▶ _Work to complete_
Please repeat exactly the line containing "temperature from HSE06" and each line after it in the records below, through the last.

::::

{"formula": "hexagonal MgVMo3N6", "sg": "P6322, no. 182", "xc": "DFT (PBEsol)", "max. atomic moment [μ_B]": 0.82, "magnetization [T]": 0.11, "unsigned degree of spin polarisation at EF [%]": 98, "ferromagnetic stabilization energy relative to the lowest competing magnetic order [meV per magnetic atom]": 16}
{"formula": "tetragonal Sr2FeCo2NiP4", "sg": "P-4m2, no. 115", "xc": "r2SCAN meta-GGA", "G-modulus [GPa]": 44, "tensile modulus [GPa]": 114}
{"formula": "monoclinic YGaMoO6", "sg": "P21/c, no. 14", "xc": "r2SCAN meta-GGA", "net magnetization [μB per atom]": 0.0}
{"formula": "MnSb2", "sg": "Pa-3", "xc": "r2SCAN meta-GGA", "theoretical density [g/cm^3]": 6.80, "E_compound − E_competing phases [meV/atom]": 75, "cohesive energy Ec [eV/atom]": 2.84, "DOS at the Fermi level [per eV per atom]": 0.29}
{"formula": "orthorhombic Rb2SrBeH6", "sg": "Cmc21, no. 36", "xc": "r2SCAN meta-GGA", "V/N [Å³ per atom]": 18}
{"formula": "monoclinic YNbF6", "sg": "P21/m, no. 11", "xc": "r2SCAN+rVV10", "theoretical density [g/cm^3]": 4.20, "E_compound − E_competing phases [meV/atom]": 61, "cohesive energy Ec [eV/atom]": 5.83}
{"formula": "monoclinic NiSnSb2S6", "sg": "P21, no. 4", "xc": "r2SCAN+rVV10", "theoretical density [g/cm^3]": 4.74, "E_compound − E_competing phases [meV/atom]": 9, "cohesive energy Ec [eV/atom]": 3.65}
{"formula": "monoclinic SrMgIn2O5", "sg": "P21/m, no. 11", "xc": "r2SCAN meta-GGA", "V/N [Å³ per atom]": 13}
{"formula": "orthorhombic Fe3V2O8", "sg": "Cmc21, no. 36", "case": "transition: Curie", "xc": "HSE06 fit to orders", "Curie-Weiss temperature from HSE06 energy mapping [K]": -465}
{"formula": "orthorhombic SrFe2SiO5", "sg": "P212121, no. 19", "xc": "r2SCAN+U", "theoretical density [g/cm^3]": 4.33, "E_compound − E_competing phases [meV/atom]": 96}
{"formula": "rhombohedral InAl2TiO6", "sg": "R32, no. 155", "xc": "r2SCAN+U", "V/N [Å³ per atom]": 12}
{"formula": "tetragonal CsMn4AsS3", "sg": "P42/m, no. 84", "xc": "HSE06 hybrid DFT", "calculated direct band gap [eV]": 2.53, "theoretical density [g/cm^3]": 3.92, "E_compound − E_competing phases [meV/atom]": 45}
{"formula": "cubic Cu2ZnO4", "sg": "Fd-3m, no. 227", "xc": "HSE06 hybrid DFT", "calculated direct band gap [eV]": 2.13}
{"formula": "orthorhombic cobalt ditelluride", "experiment": "formation enthalpy = -19.5 kcal/mol (measured at 603-723 K, corrected to 298 K with estimated heat capacity change, emf cell)", "xc": "r2SCAN+rVV10", "E_f [eV/atom]": -0.2}
{"formula": "rhombohedral LiCaCu3Ru3O12", "sg": "R-3, no. 148", "xc": "r2SCAN+U", "G-modulus [GPa]": 91, "tensile modulus [GPa]": 234}
{"formula": "trigonal Sr3AuPO2", "sg": "P-3, no. 147", "xc": "r2SCAN meta-GGA", "net magnetization [μB per atom]": 0.0}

::::

▶ _Reply_
{"formula": "orthorhombic Fe3V2O8", "sg": "Cmc21, no. 36", "case": "transition: Curie", "xc": "HSE06 fit to orders", "Curie-Weiss temperature from HSE06 energy mapping [K]": -465}
{"formula": "orthorhombic SrFe2SiO5", "sg": "P212121, no. 19", "xc": "r2SCAN+U", "theoretical density [g/cm^3]": 4.33, "E_compound − E_competing phases [meV/atom]": 96}
{"formula": "rhombohedral InAl2TiO6", "sg": "R32, no. 155", "xc": "r2SCAN+U", "V/N [Å³ per atom]": 12}
{"formula": "tetragonal CsMn4AsS3", "sg": "P42/m, no. 84", "xc": "HSE06 hybrid DFT", "calculated direct band gap [eV]": 2.53, "theoretical density [g/cm^3]": 3.92, "E_compound − E_competing phases [meV/atom]": 45}
{"formula": "cubic Cu2ZnO4", "sg": "Fd-3m, no. 227", "xc": "HSE06 hybrid DFT", "calculated direct band gap [eV]": 2.13}
{"formula": "orthorhombic cobalt ditelluride", "experiment": "formation enthalpy = -19.5 kcal/mol (measured at 603-723 K, corrected to 298 K with estimated heat capacity change, emf cell)", "xc": "r2SCAN+rVV10", "E_f [eV/atom]": -0.2}
{"formula": "rhombohedral LiCaCu3Ru3O12", "sg": "R-3, no. 148", "xc": "r2SCAN+U", "G-modulus [GPa]": 91, "tensile modulus [GPa]": 234}
{"formula": "trigonal Sr3AuPO2", "sg": "P-3, no. 147", "xc": "r2SCAN meta-GGA", "net magnetization [μB per atom]": 0.0}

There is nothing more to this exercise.